▶ Brief: Retype the whole listing exactly.

▶ Dataset extract:
Calculated properties

formula, symmetry, theory, average volume per atom [Å³/atom]
tetragonal BeZn2HgTe4, P-42m, DFT (r2SCAN), 28.6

▶ Final answer:
Calculated properties

formula, symmetry, theory, average volume per atom [Å³/atom]
tetragonal BeZn2HgTe4, P-42m, DFT (r2SCAN), 28.6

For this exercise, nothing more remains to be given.